Using the entries below, write out the line with "aluminum oxide (AlO)", the line with "amorphous Hf58Ga42 oxide", and every line in between, exactly as each is written.

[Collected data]

______________________________

# Approximate values from a learned model for materials that may not exist (not simulated directly)

rutile-type SnO2 (100)/Ga (010) interface by ML-r²SCAN+rVV10 (remark: this method failed a lab check) => interfacial cleavage energy 1.59 J/m^2
Sr3SiO (001) with a ZrSi2 (010) overlayer, coincidence cell 2 by ML-r²SCAN+rVV10 with HSE06 band edges (remark: this method failed a lab check) => Schottky barrier to the conduction band 0.81 eV
Mg7Zn8AlOF31 (Cm), (021) surface by ML-r²SCAN+rVV10 => specific surface energy 0.82 J/m^2
Ca4As2O (001) with an Au (110) overlayer, coincidence cell 2 by ML-r²SCAN+rVV10 with HSE06 band edges (remark: this method failed a lab check) => Schottky barrier to the conduction band 0.86 eV
Ru(0001) on ZrSi(111) (FeB structure) by ML-r²SCAN+rVV10 (remark: this method failed a lab check) => interfacial cleavage energy 4.32 J/m^2
ZrO2 with a BeSr metal gate by ML-r²SCAN (remark: a learned potential made the glass; this method failed a lab check) => gate electrode EWF 3.54 eV
La-doped SiO2 glass (2 cation % La) by ML-r²SCAN with HSE06's shift (remark: a learned potential made the glass; this method failed a lab check) => estimated optical band gap (Tauc) 7.44 eV
Al5BiP4 (Pc) by ML-r²SCAN => directionally averaged lattice thermal conductivity κl at 300 K for a monoisotopic composition (Peierls–Boltzmann equation, r2SCAN) 20.5 W/mK
aluminum oxide (AlO) (P41212), (100) surface, from the bulk band edges by ML-HSE => E_vac − E_VBM 6.23 eV
AlGaN2 (10-10) contacted by ZrRu2 by ML-r²SCAN with HSE06 band edges (remark: this method failed a lab check) => Schottky barrier to the conduction band 1.85 eV
strontium tin germanide (Sr2Sn7Ge) (P-4m2) by ML-r²SCAN => formation energy -0.25 eV/atom
amorphous Hf58Ga42 oxide by ML-r²SCAN+rVV10 (remark: a learned potential made the glass) => per-atom formation energy -3.06 eV/atom
scandium phosphide (ScP5) (P21/m) by ML-r²SCAN, over all directions => conduction-band effective mass 0.47 m_e
GaAlSeS (P63mc) by ML-r²SCAN and r²SCAN+rVV10 => static dielectric constant κ 8.0
barium indium oxide (BaIn2O4) (P21/m), F-on-O substitution, defect formation energy minimized over growth conditions by ML-r²SCAN with HSE06 band edges (remark: further charges may be stable) => energy of defect formation with the Fermi level at the gap centre -0.27 eV
Tl2TeS (P4/mbm), (310) surface by ML-r²SCAN+rVV10 => specific surface energy 0.35 J/m^2
amorphous W60Al40 oxide by ML-r²SCAN with HSE06's shift (remark: a learned potential made the glass; this method failed a lab check) => estimated optical band gap (Tauc) 4.27 eV
Al24.7Sc10.2Si4.3O60.9 glass by ML-r²SCAN (remark: a learned potential made the glass) => estimated band gap including tail states 4.24 eV
Mo(SO3)2 (P21/c) by ML-HSE06, on the structure from r²SCAN+rVV10 => ε∞ (HSE06) 3.81
YNiAsO (P4/nmm) by ML-r²SCAN (remark: without LO-TO splitting) => maximum zone-center phonon frequency (no LO-TO splitting) 466 cm^-1
stack with a mixed oxide of terbium (75%) and calcium (25%) between amorphous SiO2 and amorphous HfO2 by ML-r²SCAN (remark: a learned potential made the glass; this method failed a lab check; the HfO2 is largely crystalline) => threshold voltage shift ΔVth -0.559 V
low-temperature Ru2Ge3, Sb-on-Ge substitution by ML-HSE (remark: further charges may be stable) => (+/0) thermodynamic transition level above the valence band edge 0.85 eV
solid solution of scandium in aluminum at a temperature of 750 K by ML-r²SCAN => Gibbs free energy of grain boundary segregation -0.36 eV
andalusite (Al2SiO5), P-on-Si substitution, defect formation energy minimized over growth conditions by ML-r²SCAN with HSE06 band edges (remark: further charges may be stable) => energy of defect formation with the Fermi level at the gap centre 0.08 eV
Se6H6NaNO4 (P21/c) by ML-r²SCAN+rVV10 => estimated band gap Eg 2.05 eV
KNaZnP2O7 (P21/c), (001) surface, from the bulk band edges by ML-r²SCAN => E_vac − E_VBM 6.76 eV
C10H23NOZn (P-1) by ML-r²SCAN+rVV10 => effective hole mass 9.4 m_e
BaCr2Te4 (Pmmn) by ML-r²SCAN, quasi-harmonic to first order => r2SCAN-calculated average linear thermal expansivity at T = 300 K 13.7 ppm/°C
β-Al0.25In0.25Ga1.5O3/β-Al1.25In0.5Ga0.25O3 interface, pseudomorphic on β-Al0.5In0.5GaO3(010) by an ML model of a dielectric-dependent hybrid with spin–orbit coupling (remark: this method failed a lab check) => valence-band offset (first layer minus the second layer) 0.19 eV
Tl4Zn2AsHO7 (Ibam) by ML-r²SCAN, quasi-harmonic to first order => r2SCAN-calculated average linear thermal expansivity at T = 300 K 16.5 ppm/°C
indium gallium silicide (InGaSi2) (P4/mmm) by ML-r²SCAN => G-modulus 16.0 GPa
Ba6Cr2SnSe7S3 (R-3c) by ML-HSE => estimated band gap Eg 0.79 eV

______________________________

* EXPECTED OUTPUT *
aluminum oxide (AlO) (P41212), (100) surface, from the bulk band edges by ML-HSE => E_vac − E_VBM 6.23 eV
AlGaN2 (10-10) contacted by ZrRu2 by ML-r²SCAN with HSE06 band edges (remark: this method failed a lab check) => Schottky barrier to the conduction band 1.85 eV
strontium tin germanide (Sr2Sn7Ge) (P-4m2) by ML-r²SCAN => formation energy -0.25 eV/atom
amorphous Hf58Ga42 oxide by ML-r²SCAN+rVV10 (remark: a learned potential made the glass) => per-atom formation energy -3.06 eV/atom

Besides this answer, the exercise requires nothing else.